◆ WORK REQUEST ◆
The lines to retype are the one with "ReSSe & - &" and all that follow it to the end of the entries below; copy them exactly and nothing else.

Stored data

::::::::::

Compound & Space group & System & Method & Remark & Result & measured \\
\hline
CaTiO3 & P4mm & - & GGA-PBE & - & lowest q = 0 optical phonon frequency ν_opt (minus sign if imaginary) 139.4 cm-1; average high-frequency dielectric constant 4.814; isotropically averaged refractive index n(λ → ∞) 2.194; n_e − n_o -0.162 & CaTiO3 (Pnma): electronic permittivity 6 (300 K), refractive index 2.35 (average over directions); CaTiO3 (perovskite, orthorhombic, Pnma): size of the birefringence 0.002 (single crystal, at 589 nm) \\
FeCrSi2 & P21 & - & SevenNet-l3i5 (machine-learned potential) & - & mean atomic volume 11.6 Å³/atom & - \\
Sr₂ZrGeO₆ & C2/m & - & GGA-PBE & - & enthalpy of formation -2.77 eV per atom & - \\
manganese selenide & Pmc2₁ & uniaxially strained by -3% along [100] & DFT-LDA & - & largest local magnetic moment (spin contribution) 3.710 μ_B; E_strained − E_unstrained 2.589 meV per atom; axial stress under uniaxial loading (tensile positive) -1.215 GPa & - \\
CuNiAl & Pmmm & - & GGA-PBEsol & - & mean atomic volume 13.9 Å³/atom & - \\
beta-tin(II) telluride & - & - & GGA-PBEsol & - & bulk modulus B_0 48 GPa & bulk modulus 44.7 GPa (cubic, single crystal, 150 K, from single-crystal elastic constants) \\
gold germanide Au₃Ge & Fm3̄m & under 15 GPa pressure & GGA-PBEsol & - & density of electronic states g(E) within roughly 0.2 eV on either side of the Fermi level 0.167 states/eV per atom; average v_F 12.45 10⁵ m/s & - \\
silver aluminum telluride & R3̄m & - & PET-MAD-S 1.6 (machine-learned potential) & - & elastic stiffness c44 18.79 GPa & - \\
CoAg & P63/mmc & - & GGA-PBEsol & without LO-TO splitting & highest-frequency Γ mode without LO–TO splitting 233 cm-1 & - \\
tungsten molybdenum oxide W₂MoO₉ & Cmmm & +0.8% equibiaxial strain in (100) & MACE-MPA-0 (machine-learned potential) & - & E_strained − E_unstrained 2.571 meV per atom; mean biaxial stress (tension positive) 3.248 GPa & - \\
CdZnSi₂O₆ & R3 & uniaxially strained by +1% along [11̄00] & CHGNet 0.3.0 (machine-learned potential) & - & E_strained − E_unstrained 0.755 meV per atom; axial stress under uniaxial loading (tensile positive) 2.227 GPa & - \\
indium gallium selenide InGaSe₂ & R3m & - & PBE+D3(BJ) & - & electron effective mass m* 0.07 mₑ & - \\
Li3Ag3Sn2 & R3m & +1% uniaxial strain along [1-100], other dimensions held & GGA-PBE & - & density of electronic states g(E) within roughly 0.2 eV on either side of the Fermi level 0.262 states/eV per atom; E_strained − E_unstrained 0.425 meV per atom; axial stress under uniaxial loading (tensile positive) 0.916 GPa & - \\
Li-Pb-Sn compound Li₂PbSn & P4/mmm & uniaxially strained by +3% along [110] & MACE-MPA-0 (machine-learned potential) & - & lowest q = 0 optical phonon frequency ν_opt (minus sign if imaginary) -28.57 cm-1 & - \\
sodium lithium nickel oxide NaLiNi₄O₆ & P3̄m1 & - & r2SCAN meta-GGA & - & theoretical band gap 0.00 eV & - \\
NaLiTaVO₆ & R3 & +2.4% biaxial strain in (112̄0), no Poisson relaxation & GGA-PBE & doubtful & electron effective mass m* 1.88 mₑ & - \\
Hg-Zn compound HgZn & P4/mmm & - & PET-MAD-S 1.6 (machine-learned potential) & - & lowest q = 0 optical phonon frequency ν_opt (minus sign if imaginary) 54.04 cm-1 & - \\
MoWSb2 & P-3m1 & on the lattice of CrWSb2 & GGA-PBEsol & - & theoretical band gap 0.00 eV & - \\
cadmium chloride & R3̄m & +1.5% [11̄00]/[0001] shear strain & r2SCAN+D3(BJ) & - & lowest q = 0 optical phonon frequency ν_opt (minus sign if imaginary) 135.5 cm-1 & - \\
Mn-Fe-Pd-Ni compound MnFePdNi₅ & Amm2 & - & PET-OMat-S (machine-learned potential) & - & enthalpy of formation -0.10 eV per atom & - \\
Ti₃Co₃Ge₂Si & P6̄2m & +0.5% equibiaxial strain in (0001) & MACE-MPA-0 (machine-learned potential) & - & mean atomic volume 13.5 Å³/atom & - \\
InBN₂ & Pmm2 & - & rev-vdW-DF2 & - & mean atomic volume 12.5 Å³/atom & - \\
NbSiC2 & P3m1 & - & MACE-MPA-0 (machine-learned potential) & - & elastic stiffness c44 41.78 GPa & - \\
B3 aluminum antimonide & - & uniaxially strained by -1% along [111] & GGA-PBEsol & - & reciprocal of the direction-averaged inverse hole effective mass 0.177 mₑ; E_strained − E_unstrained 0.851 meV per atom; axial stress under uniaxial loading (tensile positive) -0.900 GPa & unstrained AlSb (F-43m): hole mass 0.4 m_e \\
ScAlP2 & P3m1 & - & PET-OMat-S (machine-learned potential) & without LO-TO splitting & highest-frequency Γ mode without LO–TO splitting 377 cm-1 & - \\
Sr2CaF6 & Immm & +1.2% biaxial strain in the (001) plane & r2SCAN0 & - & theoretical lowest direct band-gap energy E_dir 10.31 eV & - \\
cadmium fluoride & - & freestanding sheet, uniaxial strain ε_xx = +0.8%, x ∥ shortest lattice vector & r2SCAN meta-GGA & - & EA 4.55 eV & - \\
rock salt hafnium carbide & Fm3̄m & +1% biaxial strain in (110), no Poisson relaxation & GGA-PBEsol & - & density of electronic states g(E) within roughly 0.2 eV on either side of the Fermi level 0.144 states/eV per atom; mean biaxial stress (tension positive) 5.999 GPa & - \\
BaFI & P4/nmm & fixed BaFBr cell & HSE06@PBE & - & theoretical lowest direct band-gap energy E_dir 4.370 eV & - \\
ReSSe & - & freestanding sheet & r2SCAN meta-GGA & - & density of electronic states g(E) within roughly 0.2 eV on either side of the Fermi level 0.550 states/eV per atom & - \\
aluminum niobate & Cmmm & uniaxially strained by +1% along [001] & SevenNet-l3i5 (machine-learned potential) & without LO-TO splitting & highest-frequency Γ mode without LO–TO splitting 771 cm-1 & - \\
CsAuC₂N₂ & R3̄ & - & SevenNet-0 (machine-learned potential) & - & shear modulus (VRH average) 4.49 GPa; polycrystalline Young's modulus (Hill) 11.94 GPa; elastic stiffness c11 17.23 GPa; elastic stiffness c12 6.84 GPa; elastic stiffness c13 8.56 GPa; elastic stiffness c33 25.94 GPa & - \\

::::::::::

◆ RESULT ◆
ReSSe & - & freestanding sheet & r2SCAN meta-GGA & - & density of electronic states g(E) within roughly 0.2 eV on either side of the Fermi level 0.550 states/eV per atom & - \\
aluminum niobate & Cmmm & uniaxially strained by +1% along [001] & SevenNet-l3i5 (machine-learned potential) & without LO-TO splitting & highest-frequency Γ mode without LO–TO splitting 771 cm-1 & - \\
CsAuC₂N₂ & R3̄ & - & SevenNet-0 (machine-learned potential) & - & shear modulus (VRH average) 4.49 GPa; polycrystalline Young's modulus (Hill) 11.94 GPa; elastic stiffness c11 17.23 GPa; elastic stiffness c12 6.84 GPa; elastic stiffness c13 8.56 GPa; elastic stiffness c33 25.94 GPa & - \\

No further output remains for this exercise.